→ Work order: Your job is to set down the stretch of entries that opens with the line containing "modulus 26.4 GPa |" and closes with the line containing "n-SBH 0.05 eV |". Keep both end lines, copy each exactly, and add nothing.

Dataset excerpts

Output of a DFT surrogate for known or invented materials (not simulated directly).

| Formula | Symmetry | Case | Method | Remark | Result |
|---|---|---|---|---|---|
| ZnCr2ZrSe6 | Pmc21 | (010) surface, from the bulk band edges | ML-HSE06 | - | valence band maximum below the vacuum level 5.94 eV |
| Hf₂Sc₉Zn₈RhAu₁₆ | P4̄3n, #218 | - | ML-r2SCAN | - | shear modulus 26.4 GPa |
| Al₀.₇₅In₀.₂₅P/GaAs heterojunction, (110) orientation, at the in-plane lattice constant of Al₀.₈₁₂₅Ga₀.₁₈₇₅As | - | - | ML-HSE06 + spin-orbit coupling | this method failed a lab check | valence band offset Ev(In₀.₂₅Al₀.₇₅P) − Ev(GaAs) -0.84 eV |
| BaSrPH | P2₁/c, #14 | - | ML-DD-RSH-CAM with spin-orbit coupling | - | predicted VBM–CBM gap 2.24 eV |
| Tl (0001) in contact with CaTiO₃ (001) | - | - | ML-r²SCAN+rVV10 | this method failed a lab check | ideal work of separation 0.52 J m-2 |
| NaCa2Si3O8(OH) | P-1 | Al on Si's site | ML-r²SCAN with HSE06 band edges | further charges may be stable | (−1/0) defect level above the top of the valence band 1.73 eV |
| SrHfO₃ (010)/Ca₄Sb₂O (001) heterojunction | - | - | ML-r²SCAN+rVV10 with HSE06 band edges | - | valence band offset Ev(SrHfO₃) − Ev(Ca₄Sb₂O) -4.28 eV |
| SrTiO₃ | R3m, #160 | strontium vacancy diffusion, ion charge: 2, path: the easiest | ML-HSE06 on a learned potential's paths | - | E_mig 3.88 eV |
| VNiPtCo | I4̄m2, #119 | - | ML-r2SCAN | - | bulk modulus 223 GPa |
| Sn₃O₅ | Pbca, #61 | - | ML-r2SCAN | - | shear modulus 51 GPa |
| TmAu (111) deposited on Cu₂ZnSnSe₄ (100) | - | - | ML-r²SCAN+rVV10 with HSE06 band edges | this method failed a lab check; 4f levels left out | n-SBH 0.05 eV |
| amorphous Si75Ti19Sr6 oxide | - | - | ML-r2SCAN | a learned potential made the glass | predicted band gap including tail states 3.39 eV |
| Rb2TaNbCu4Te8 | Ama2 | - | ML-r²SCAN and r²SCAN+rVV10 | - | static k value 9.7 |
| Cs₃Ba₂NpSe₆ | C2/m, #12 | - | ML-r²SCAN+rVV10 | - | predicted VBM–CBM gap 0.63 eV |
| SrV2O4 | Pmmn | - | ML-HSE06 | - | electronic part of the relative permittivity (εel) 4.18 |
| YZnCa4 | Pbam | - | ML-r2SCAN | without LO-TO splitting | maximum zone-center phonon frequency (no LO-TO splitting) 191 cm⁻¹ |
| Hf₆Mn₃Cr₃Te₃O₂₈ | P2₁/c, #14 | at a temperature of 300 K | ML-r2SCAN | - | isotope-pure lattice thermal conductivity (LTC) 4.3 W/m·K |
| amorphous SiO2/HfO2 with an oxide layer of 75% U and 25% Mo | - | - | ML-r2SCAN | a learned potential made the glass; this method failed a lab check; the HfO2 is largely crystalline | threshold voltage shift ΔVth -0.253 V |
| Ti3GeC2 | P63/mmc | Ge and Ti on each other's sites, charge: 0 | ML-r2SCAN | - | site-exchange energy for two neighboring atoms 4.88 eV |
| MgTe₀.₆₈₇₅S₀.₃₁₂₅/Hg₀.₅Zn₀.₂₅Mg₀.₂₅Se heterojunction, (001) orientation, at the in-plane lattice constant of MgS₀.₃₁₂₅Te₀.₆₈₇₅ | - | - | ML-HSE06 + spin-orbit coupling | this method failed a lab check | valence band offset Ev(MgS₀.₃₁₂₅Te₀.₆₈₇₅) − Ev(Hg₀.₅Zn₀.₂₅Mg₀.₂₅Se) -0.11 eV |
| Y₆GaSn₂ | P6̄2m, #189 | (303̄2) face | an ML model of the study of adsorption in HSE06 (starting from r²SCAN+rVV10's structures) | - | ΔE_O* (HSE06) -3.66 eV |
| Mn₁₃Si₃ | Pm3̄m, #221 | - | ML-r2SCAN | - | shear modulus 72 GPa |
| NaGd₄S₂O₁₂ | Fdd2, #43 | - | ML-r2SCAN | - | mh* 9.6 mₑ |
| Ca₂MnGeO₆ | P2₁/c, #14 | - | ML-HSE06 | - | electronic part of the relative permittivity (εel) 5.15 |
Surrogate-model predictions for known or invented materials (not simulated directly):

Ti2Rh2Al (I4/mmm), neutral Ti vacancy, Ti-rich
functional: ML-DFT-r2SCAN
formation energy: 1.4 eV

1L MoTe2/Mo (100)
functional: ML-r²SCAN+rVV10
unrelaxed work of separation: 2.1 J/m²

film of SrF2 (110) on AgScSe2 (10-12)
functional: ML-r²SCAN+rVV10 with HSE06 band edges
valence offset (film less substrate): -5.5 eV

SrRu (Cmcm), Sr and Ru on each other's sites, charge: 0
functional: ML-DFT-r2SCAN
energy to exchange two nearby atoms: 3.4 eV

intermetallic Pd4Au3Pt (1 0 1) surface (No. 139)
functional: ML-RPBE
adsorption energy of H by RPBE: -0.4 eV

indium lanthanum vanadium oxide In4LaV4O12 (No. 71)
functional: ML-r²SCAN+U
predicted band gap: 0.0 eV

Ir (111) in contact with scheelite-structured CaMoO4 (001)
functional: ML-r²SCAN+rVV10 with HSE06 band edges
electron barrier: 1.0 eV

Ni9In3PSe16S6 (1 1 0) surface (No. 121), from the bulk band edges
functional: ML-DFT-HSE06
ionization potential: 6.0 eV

→ Response to this exercise:
| Hf₂Sc₉Zn₈RhAu₁₆ | P4̄3n, #218 | - | ML-r2SCAN | - | shear modulus 26.4 GPa |
| Al₀.₇₅In₀.₂₅P/GaAs heterojunction, (110) orientation, at the in-plane lattice constant of Al₀.₈₁₂₅Ga₀.₁₈₇₅As | - | - | ML-HSE06 + spin-orbit coupling | this method failed a lab check | valence band offset Ev(In₀.₂₅Al₀.₇₅P) − Ev(GaAs) -0.84 eV |
| BaSrPH | P2₁/c, #14 | - | ML-DD-RSH-CAM with spin-orbit coupling | - | predicted VBM–CBM gap 2.24 eV |
| Tl (0001) in contact with CaTiO₃ (001) | - | - | ML-r²SCAN+rVV10 | this method failed a lab check | ideal work of separation 0.52 J m-2 |
| NaCa2Si3O8(OH) | P-1 | Al on Si's site | ML-r²SCAN with HSE06 band edges | further charges may be stable | (−1/0) defect level above the top of the valence band 1.73 eV |
| SrHfO₃ (010)/Ca₄Sb₂O (001) heterojunction | - | - | ML-r²SCAN+rVV10 with HSE06 band edges | - | valence band offset Ev(SrHfO₃) − Ev(Ca₄Sb₂O) -4.28 eV |
| SrTiO₃ | R3m, #160 | strontium vacancy diffusion, ion charge: 2, path: the easiest | ML-HSE06 on a learned potential's paths | - | E_mig 3.88 eV |
| VNiPtCo | I4̄m2, #119 | - | ML-r2SCAN | - | bulk modulus 223 GPa |
| Sn₃O₅ | Pbca, #61 | - | ML-r2SCAN | - | shear modulus 51 GPa |
| TmAu (111) deposited on Cu₂ZnSnSe₄ (100) | - | - | ML-r²SCAN+rVV10 with HSE06 band edges | this method failed a lab check; 4f levels left out | n-SBH 0.05 eV |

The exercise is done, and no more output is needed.